The problem
Sort through the data and copy the lines holding the word "solid".

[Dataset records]
================================
Simulation summary

isotropic Eliashberg theory in r²SCAN predicts that LaSiH (Cmcm) has an isotropic Eliashberg Tc (r2SCAN) of 0.0 K.
r2SCAN gives tetragonal CsNaO (#129) a calculated lowest direct bandgap of 2.45 eV.
HSE06 gives TlSr2SbO6 (R3) a calculated lowest direct bandgap of 3.42 eV, a density of 6.60 g/cm³ and a formation energy with respect to competing phases of 26 meV/atom.
r2SCAN predicts that Sb2O3 (Fd-3m) has a density of 5.37 g/cm³, a formation energy with respect to competing phases of -57 meV/atom and a cohesive energy Ec of 4.13 eV per atom. In experiments on it, the density is 5.5 g/cm³ (senarmontite, single crystal). In experiments on Sb2O3 (phase not stated), the cohesive energy is 4.14 eV per atom (heats of formation).
HSE06 predicts that rhombohedral K2Pd(OH)6 (#148) has a calculated lowest direct bandgap of 3.77 eV.
perturbation theory (r²SCAN) predicts that PbICl (Pnma) (temperature: 300, bands: hse06, carriers: holes, doping: 19) has an optical dielectric constant (AMSET input) of 6.6.
PBEsol, for the best-conducting or the mean polarisation gives hexagonal LuCuSi (#194) (wavelength: 633, thickness: 10) (remark: above a zero of ε1 at 0.63 eV that is too damped to count) an energy of the lowest-lying plasmon mode for the most conducting or the mean polarization of 15.75 eV.
r²SCAN+rVV10 gives monoclinic ZrO(OH)2·6H2O (#6) (nonmagnetic calculation) a density of 2.00 g/cm³ and a cohesive energy Ec of 4.04 eV per atom.
r2SCAN gives trigonal ScTi2N3 (#164) an enthalpy of formation of -2.02 eV per atom.
HSE06 gives orthorhombic NaLaSiO4 (#62) a calculated energy gap of 5.68 eV.
r²SCAN+rVV10 predicts that cubic GeS (#198) has a net magnetization of 0.00 Bohr magnetons per atom.
r2SCAN predicts that monoclinic MoO3·2H2O (#8) has a net magnetization of 0.00 Bohr magnetons per atom.
r²SCAN+rVV10 predicts that orthorhombic ZrCl2F (#63) has a calculated energy gap of 0.00 eV.
r²SCAN, averaged at 300 K predicts that PbBi4Te7 (P-3m1) has an average hole effective mass of 0.17 m₀.
r2SCAN gives orthorhombic CsTaMoO6 (#46) (remark: without LO-TO splitting) an ω_max(Γ) of 954 cm-1.
r2SCAN gives Zr2BS MAX phase a net magnetization of 0.00 Bohr magnetons per atom.
r2SCAN predicts that tetragonal NiPd2Be3 (#123) has a density of 8.00 g/cm³, a formation energy with respect to competing phases of 19 meV/atom, a cohesive energy Ec of 4.56 eV per atom and a D(EF) of 0.33 per eV per atom.
HSE06 gives TiO2(B) a calculated energy gap of 4.35 eV. As measured, it has a band gap of 3.0 eV (TiO2 (B), n-type).
DD-RSH-CAM with spin-orbit coupling gives monoclinic In2GaAlP4 (#7) a calculated energy gap of 2.36 eV. Experimentally, Al0.25Ga0.25In0.5P (alloy, F-43m) has a band gap of 2.25 eV (disordered alloy, at direct-indirect crossover composition).
r2SCAN predicts that Zn7Al (R-3m) has an enthalpy of formation of 0.03 eV per atom.
HSE06 predicts that orthorhombic Cu2SO4 (#70) has a calculated lowest direct bandgap of 3.07 eV.
r2SCAN gives tetragonal NaDyPb2 (#139) a density of 9.14 g/cm³ and a D(EF) of 0.344 per eV per atom.
PBEsol predicts that cubic LuIn3 (#221) has a ρ(300 K) of 11.5 μΩ-cm. In the lab, it shows a resistivity of 13.6 μΩ cm (AuCu3 type, single crystal, 300 K, four-probe dc).
PBE0 gives rhombohedral BaCaNH (#160) a calculated energy gap of 3.47 eV.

DFT results

According to r2SCAN with HSE06 band edges, a Zn antisite on the Ga site in defect chalcopyrite zinc gallium selenide (2b site (0, 0, 0.5)) (remark: further charges may be stable) has a (0/-1) defect level above the top of the valence band of 0.49 eV and a (0/-1) defect level below the bottom of the conduction band of 2.03 eV.
At the r²SCAN level, Mo in dilute solid solution in B2 FeCo (remark: it replaces Fe; with a chemical potential of -0.43 eV for the replaced atom) shows a solution energy relative to the elemental solute of 1.15 eV.
At the r2SCAN with HSE06 band edges level, a Nd antisite on the Mo site in β-RbNdMo2O8 shows an E_ZPL (hole capture, initial charge -1) of 3.06 eV, a Franck-Condon shift d_FC for capture of a hole by a center of charge -1 of 1.44 eV, an average phonon energy for hole capture in charge state -1 of 68 meV, a lower bound to the Huang-Rhys S factor for hole capture at a centre in charge state -1 of 21.2, a classical barrier for nonradiative hole capture in charge state -1 of 0.46 eV and a peak emission energy E_em for hole capture at charge -1 (if radiative) of 1.63 eV.
At the r²SCAN level, the (101) surface of LaIrAs [I41md] (ending in La over Ir and, on the other side, ending in La over As) shows a mean surface energy γ of 1.19 J/m^2 and an azimuthally averaged mean surface stress (tensile > 0) of 1.0 N/m.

Computed values

At the r2SCAN meta-GGA level, U3Ni2P2 in C2/m (remark: the crystal is unstable) shows an energy released upon reaction with solid Fe of 0.17 eV/atom.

Calculated properties

formula; symmetry; case; method; result
Pd5PtGe3; Amm2; (010) surface, 5.8 Å film; PBE; density of states N(E) averaged over approximately E_F ± 0.2 eV 0.305 states/eV per atom
rhombohedral Ga₂TeSe; R3m; freestanding sheet, number of layers: 4; PBE+D3(BJ); "mean distance to the closest neighbouring atom 2.518 angstrom; thickness between the outermost atoms 29.17 angstrom; average interlayer distance d 8.085 angstrom"
orthorhombic titanium tungsten germanide Ti₂WGe₆; C222; (001) surface, 13.4 Å thick; PBEsol; vacuum work function 4.01 eV
RuRh3; Pm-3m; -; r²SCAN; K_0 297 GPa
rhombohedral Sb₂SSeTe; R3m; neutral antisite Te on the S sublattice, 35-atom supercell, elemental reference states; PBE+D3(BJ); ΔE_f 0.83 eV
orthorhombic Ta-Nb compound Ta₃Nb₅; Pmmm; -; optB88-vdW; cell volume per atom 18.1 Å^3/atom
monoclinic Mg₂Zn₂S₃Se; Cm; biaxially strained by +1.6% in the ordered crystal's own (101̄0) plane; SCAN; "theoretical largest eigenvalue gap in the neighborhood of the Fermi level 2.396 eV; theoretical E_LUMO − E_HOMO 2.396 eV"
trigonal GeSi₂; P3m1; Mg atom occupying a Si lattice site (next to 4 Si), 1 of 16 replaced; PBEsol; "lattice parameter along the a axis 3.905 angstrom; lattice parameter c 9.689 angstrom; average of the 4 shortest interatomic distances from the doping site 2.580 angstrom; relative change in mean atomic volume 2.365 %"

Calculations on tetragonal AlAuRb2As2 (#84) with HSE06 yield a theoretical energy gap of 1.99 eV.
================================
Answer section
At the r²SCAN level, Mo in dilute solid solution in B2 FeCo (remark: it replaces Fe; with a chemical potential of -0.43 eV for the replaced atom) shows a solution energy relative to the elemental solute of 1.15 eV.
At the r2SCAN meta-GGA level, U3Ni2P2 in C2/m (remark: the crystal is unstable) shows an energy released upon reaction with solid Fe of 0.17 eV/atom.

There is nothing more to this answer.